**DESCRIPTION OF THE TASK**. Where a line of the data below has the string "only", copy that line.

Collected data
# Properties predicted by machine learning for known or invented materials (not first-principles results)

ML-r2SCAN run on Ca2Cr5Ga2 [#123] finished: minimum Drude plasma frequency over polarization directions = 1.5 eV
ML-r2SCAN run on K3NaMo2O8 [P-1] finished: Young's modulus of elasticity = 39 GPa
ML-r2SCAN+rVV10 run on PdPoO3 [#12] finished: highest phonon frequency ω_max = 675 cm^-1
ML-r2SCAN+U run on ZnNiO2 [#12] finished: phonon free energy at 100 K = 56 meV/atom
ML-r2SCAN+rVV10 run on DyAgIr2 [#63] finished: Young's modulus of elasticity = 179 GPa
ML-r2SCAN run on Ca3La4Mg4 [#71] finished: Fermi-level density of states = 1.0 per eV per atom
ML-r2SCAN run on Nd2Ru3Al [#194] finished: min. plasma freq. = 3.0 eV
ML-r2SCAN+rVV10 run on HfIn2SiTe [#129] finished: elastic stiffness C11 = 127 GPa
ML-r2SCAN run on BaPtAl3 [#107] finished: imaginary dielectric function ε2 (interband only) at 1 eV = 38
ML-r2SCAN run on La6Pt5Ga [#71] finished: imaginary dielectric function ε2 (interband only) at 1 eV = 26
ML-r2SCAN+rVV10 run on Cs9SnTe6 [#87] finished: imaginary dielectric function ε2 (interband only) at 1.25 eV = 0.41
ML-r2SCAN+U run on Bi2WMnO6 [#146] finished: net spin moment = 0.00 μB/atom
ML-r2SCAN run on Li2MgZn3Re2O12 [#1], at T = 300 K finished: percentage contribution of tunneling to thermal conductivity = 21
ML-r2SCAN and HSE06 run on BaGd2Ge3O10 [#11] finished: wavenumber of the most intense infrared band = 692 cm^-1
ML-r2SCAN run on Sr2Ba3SF8 [#164] finished: cohesive energy = 5.3 eV per atom
ML-r2SCAN run on Zn3GaN3 [#14] finished: ρ_calc = 6.3 g/cm3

**FINISHED EXERCISE**.
ML-r2SCAN run on BaPtAl3 [#107] finished: imaginary dielectric function ε2 (interband only) at 1 eV = 38
ML-r2SCAN run on La6Pt5Ga [#71] finished: imaginary dielectric function ε2 (interband only) at 1 eV = 26
ML-r2SCAN+rVV10 run on Cs9SnTe6 [#87] finished: imaginary dielectric function ε2 (interband only) at 1.25 eV = 0.41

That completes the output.